§ ASSIGNMENT: Your task is to return the line containing "Calculations on ZnAl₂GeN₄" and each line after it through the end of the entries, exactly, with no other lines.

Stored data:

Simulation summary

With TPSS, we obtain for ScTlS₂ in R3̄m (remark: doubtful: it includes the strain energy of another functional's geometry) a formation energy from the elements of -1.44 eV atom⁻¹.

With optB86b-vdW, we obtain for InSb₃N₂As₂ in P3m1 (remark: doubtful: it relaxed to a cell whose proportions differ from the given one's by over 8%) a formation energy from the elements of 0.39 eV atom⁻¹.

With vdW-DF-cx, we obtain for Hf₂MoRu in P4/mmm a formation energy from the elements of -0.38 eV atom⁻¹.

With PBEsol, we obtain for MgZrO₃ in R3c a formation energy from the elements of -3.17 eV atom⁻¹.

Calculations on Au₃Zn in P6₃/mmc with HSE06 yield a formation energy from the elements of -0.15 eV atom⁻¹.

Calculations on Zr₅Te in C2/m with BLYP (remark: doubtful: it includes the strain energy of another functional's geometry) yield a formation energy from the elements of -0.15 eV atom⁻¹.

Calculations on ZrCu₄Ga in F4̄3m with PET-OMat-S (machine-learned potential) yield a formation energy from the elements of -0.13 eV atom⁻¹.

Experiment gives Au5Sn (ζ′, hcp, R32) a formation enthalpy of -34.8 kJ/mol. With AM05, we obtain for Au₅Sn in C2 (remark: doubtful: it includes the strain energy of another functional's geometry) a formation energy from the elements of -0.06 eV atom⁻¹.

Calculations on MgZnMo2N4 in P-3m1 with PBEsol yield a formation energy from the elements of -0.72 eV atom⁻¹.

Calculations on ZnAl₂GeN₄ in I4̄2m with HSE06 yield a formation energy from the elements of -0.87 eV atom⁻¹.

With PET-MAD-S 1.6 (machine-learned potential), we obtain for PtZnSi in F4̄3m a formation energy from the elements of -0.45 eV atom⁻¹.

With PBEsol, we obtain for InGaNAs in Pmc2₁ a formation energy from the elements of -0.16 eV atom⁻¹.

§ ANSWER TO THE PROBLEM:
Calculations on ZnAl₂GeN₄ in I4̄2m with HSE06 yield a formation energy from the elements of -0.87 eV atom⁻¹.

With PET-MAD-S 1.6 (machine-learned potential), we obtain for PtZnSi in F4̄3m a formation energy from the elements of -0.45 eV atom⁻¹.

With PBEsol, we obtain for InGaNAs in Pmc2₁ a formation energy from the elements of -0.16 eV atom⁻¹.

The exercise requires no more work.